* [Assigned task] Go through the entries below. Copy each line in which "PBEsol" appears.

________________________________________

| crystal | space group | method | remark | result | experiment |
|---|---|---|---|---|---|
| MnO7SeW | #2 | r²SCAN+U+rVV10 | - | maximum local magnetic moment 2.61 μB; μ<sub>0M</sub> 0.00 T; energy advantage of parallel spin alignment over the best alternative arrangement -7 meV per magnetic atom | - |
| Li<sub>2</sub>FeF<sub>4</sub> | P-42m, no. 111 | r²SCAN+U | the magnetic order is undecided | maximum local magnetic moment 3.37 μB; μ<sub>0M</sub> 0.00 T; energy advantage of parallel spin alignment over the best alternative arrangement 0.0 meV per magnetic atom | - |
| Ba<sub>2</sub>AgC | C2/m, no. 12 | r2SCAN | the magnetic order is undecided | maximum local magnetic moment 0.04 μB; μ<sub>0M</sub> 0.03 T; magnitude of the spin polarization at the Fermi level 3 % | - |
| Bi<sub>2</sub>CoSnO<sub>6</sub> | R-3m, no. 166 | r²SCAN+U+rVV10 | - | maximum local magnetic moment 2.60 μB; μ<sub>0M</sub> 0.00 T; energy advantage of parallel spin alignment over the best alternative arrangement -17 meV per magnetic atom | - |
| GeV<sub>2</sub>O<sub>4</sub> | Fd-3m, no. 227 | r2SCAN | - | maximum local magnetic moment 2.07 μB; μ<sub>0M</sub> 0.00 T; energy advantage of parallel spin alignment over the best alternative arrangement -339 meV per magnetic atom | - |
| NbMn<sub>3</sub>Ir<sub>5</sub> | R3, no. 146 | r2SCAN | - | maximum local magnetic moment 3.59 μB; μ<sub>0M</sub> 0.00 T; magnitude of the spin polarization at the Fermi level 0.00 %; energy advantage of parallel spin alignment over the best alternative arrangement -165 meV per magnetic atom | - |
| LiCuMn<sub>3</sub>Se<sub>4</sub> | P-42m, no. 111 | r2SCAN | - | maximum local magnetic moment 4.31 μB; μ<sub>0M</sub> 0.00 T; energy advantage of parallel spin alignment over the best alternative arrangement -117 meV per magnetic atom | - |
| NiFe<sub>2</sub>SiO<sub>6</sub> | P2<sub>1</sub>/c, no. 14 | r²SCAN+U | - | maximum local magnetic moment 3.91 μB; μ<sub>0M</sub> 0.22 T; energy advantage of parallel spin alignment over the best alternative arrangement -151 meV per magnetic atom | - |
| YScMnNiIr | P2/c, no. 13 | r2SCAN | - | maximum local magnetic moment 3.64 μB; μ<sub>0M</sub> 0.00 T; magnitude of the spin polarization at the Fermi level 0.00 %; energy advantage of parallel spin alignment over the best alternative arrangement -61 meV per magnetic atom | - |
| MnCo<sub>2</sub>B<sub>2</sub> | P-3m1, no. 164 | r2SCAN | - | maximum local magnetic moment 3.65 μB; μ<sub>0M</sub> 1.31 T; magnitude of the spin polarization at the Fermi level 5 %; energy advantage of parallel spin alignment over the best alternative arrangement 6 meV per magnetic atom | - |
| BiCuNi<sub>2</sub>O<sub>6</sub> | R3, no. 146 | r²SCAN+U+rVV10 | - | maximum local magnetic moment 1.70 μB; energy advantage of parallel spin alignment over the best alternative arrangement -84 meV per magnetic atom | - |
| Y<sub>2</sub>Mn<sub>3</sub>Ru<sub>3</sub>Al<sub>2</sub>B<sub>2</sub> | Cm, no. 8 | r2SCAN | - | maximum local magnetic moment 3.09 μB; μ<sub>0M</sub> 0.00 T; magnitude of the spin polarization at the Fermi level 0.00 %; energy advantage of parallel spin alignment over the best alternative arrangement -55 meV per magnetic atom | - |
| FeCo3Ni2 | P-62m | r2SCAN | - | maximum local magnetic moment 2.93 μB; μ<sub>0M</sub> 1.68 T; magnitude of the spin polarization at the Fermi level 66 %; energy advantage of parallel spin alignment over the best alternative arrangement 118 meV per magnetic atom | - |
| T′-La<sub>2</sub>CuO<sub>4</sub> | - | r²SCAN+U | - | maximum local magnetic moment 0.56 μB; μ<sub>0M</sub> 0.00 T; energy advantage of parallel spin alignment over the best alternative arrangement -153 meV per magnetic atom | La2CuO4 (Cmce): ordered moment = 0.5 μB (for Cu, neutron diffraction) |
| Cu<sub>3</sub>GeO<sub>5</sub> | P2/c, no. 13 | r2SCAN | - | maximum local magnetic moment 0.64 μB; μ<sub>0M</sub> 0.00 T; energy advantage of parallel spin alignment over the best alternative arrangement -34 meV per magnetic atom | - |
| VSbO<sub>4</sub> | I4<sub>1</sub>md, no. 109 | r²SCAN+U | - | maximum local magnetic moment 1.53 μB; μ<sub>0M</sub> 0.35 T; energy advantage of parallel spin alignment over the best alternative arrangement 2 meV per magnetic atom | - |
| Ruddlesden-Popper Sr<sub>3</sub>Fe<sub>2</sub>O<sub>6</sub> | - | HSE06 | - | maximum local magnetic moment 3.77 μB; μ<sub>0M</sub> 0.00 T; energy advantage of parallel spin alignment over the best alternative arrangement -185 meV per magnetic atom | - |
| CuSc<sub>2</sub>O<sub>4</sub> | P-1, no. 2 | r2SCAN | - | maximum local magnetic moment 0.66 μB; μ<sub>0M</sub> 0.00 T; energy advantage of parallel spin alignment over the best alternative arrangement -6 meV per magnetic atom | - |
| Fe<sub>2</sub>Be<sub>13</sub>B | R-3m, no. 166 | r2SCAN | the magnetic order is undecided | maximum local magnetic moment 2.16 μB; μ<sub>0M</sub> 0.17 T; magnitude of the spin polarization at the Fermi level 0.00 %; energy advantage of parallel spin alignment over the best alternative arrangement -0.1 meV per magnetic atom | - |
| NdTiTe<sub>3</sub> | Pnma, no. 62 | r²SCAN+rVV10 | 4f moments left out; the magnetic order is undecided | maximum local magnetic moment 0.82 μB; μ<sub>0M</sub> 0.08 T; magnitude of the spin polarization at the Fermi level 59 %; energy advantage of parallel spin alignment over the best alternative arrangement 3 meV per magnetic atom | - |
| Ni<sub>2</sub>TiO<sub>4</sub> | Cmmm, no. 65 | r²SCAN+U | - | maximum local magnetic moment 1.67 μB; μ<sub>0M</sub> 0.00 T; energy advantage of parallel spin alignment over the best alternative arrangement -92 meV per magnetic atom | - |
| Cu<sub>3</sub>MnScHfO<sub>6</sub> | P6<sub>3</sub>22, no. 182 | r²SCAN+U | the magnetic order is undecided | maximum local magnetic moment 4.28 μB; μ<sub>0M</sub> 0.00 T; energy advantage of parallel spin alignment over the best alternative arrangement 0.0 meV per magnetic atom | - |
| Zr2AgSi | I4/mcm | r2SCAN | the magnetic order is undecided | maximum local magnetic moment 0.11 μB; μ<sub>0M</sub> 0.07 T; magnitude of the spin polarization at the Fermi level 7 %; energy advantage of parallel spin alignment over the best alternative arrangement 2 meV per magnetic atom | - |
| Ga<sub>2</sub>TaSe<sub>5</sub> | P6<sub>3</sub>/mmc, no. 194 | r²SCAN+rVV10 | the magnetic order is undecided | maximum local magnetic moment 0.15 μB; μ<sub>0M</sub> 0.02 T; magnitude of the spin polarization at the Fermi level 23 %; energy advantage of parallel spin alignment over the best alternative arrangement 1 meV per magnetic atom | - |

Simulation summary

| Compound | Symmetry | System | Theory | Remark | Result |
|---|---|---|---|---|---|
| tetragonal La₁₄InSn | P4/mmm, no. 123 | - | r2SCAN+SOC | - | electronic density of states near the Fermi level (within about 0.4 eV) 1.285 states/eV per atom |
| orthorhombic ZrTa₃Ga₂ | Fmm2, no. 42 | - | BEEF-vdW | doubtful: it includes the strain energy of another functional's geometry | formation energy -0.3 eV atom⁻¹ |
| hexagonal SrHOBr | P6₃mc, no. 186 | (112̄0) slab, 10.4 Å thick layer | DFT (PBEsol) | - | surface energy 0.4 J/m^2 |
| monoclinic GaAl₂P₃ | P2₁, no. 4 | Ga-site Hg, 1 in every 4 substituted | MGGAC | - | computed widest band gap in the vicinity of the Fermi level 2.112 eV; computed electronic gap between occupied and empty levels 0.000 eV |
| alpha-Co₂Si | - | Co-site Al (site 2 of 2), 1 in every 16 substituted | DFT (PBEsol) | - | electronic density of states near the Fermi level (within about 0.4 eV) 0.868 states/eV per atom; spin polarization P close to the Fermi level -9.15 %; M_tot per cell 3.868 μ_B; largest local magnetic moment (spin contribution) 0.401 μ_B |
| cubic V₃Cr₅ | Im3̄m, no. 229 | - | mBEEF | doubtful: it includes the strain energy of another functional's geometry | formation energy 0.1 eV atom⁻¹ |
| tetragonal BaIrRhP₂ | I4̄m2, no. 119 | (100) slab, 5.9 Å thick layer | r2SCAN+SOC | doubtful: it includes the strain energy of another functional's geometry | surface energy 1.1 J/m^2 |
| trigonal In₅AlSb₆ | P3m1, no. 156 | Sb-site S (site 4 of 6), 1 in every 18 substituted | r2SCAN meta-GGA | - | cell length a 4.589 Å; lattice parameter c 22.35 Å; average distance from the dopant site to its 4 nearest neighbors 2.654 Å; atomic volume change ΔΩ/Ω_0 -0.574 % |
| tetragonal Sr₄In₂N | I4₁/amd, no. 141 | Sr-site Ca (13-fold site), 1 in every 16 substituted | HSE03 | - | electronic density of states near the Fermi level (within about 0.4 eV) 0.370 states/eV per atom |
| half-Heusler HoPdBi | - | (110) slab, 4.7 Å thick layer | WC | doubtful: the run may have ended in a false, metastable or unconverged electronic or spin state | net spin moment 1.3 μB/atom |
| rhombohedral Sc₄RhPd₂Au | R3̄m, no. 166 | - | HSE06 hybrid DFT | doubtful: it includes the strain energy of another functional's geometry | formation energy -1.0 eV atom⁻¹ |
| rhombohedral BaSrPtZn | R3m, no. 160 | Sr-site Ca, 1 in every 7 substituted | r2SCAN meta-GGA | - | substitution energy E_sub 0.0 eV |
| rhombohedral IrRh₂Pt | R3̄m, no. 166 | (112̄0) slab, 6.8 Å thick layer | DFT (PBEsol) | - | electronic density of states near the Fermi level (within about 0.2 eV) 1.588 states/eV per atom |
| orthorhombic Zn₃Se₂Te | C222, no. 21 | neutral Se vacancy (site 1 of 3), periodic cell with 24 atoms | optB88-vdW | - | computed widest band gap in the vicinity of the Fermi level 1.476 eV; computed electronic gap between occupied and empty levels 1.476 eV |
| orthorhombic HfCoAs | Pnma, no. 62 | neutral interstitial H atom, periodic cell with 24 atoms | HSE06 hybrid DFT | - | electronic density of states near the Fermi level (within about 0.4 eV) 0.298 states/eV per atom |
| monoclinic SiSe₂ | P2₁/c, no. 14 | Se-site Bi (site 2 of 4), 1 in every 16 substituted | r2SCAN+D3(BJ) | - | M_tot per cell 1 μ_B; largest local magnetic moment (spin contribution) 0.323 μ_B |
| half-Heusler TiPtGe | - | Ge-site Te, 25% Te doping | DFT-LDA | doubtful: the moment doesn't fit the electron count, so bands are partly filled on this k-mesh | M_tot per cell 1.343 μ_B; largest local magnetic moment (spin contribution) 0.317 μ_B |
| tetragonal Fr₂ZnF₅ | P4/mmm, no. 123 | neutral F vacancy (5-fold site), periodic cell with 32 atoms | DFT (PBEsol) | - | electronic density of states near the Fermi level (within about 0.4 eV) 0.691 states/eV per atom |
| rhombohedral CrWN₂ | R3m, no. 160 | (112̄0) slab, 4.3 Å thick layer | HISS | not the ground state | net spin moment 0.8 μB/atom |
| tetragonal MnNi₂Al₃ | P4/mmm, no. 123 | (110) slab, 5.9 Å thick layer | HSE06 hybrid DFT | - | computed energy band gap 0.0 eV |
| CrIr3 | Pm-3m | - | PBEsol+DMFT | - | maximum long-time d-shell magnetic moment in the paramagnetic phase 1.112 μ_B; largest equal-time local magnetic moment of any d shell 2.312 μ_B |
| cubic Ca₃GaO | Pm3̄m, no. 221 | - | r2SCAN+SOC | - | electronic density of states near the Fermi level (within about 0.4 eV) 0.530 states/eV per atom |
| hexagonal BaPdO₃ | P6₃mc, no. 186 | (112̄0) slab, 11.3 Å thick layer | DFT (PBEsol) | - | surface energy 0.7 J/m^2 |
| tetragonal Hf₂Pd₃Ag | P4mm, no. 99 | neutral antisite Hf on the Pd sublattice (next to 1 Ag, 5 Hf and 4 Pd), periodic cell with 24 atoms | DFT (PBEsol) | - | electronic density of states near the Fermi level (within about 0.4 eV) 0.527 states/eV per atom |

________________________________________

* [Task response]
| hexagonal SrHOBr | P6₃mc, no. 186 | (112̄0) slab, 10.4 Å thick layer | DFT (PBEsol) | - | surface energy 0.4 J/m^2 |
| alpha-Co₂Si | - | Co-site Al (site 2 of 2), 1 in every 16 substituted | DFT (PBEsol) | - | electronic density of states near the Fermi level (within about 0.4 eV) 0.868 states/eV per atom; spin polarization P close to the Fermi level -9.15 %; M_tot per cell 3.868 μ_B; largest local magnetic moment (spin contribution) 0.401 μ_B |
| rhombohedral IrRh₂Pt | R3̄m, no. 166 | (112̄0) slab, 6.8 Å thick layer | DFT (PBEsol) | - | electronic density of states near the Fermi level (within about 0.2 eV) 1.588 states/eV per atom |
| tetragonal Fr₂ZnF₅ | P4/mmm, no. 123 | neutral F vacancy (5-fold site), periodic cell with 32 atoms | DFT (PBEsol) | - | electronic density of states near the Fermi level (within about 0.4 eV) 0.691 states/eV per atom |
| CrIr3 | Pm-3m | - | PBEsol+DMFT | - | maximum long-time d-shell magnetic moment in the paramagnetic phase 1.112 μ_B; largest equal-time local magnetic moment of any d shell 2.312 μ_B |
| hexagonal BaPdO₃ | P6₃mc, no. 186 | (112̄0) slab, 11.3 Å thick layer | DFT (PBEsol) | - | surface energy 0.7 J/m^2 |
| tetragonal Hf₂Pd₃Ag | P4mm, no. 99 | neutral antisite Hf on the Pd sublattice (next to 1 Ag, 5 Hf and 4 Pd), periodic cell with 24 atoms | DFT (PBEsol) | - | electronic density of states near the Fermi level (within about 0.4 eV) 0.527 states/eV per atom |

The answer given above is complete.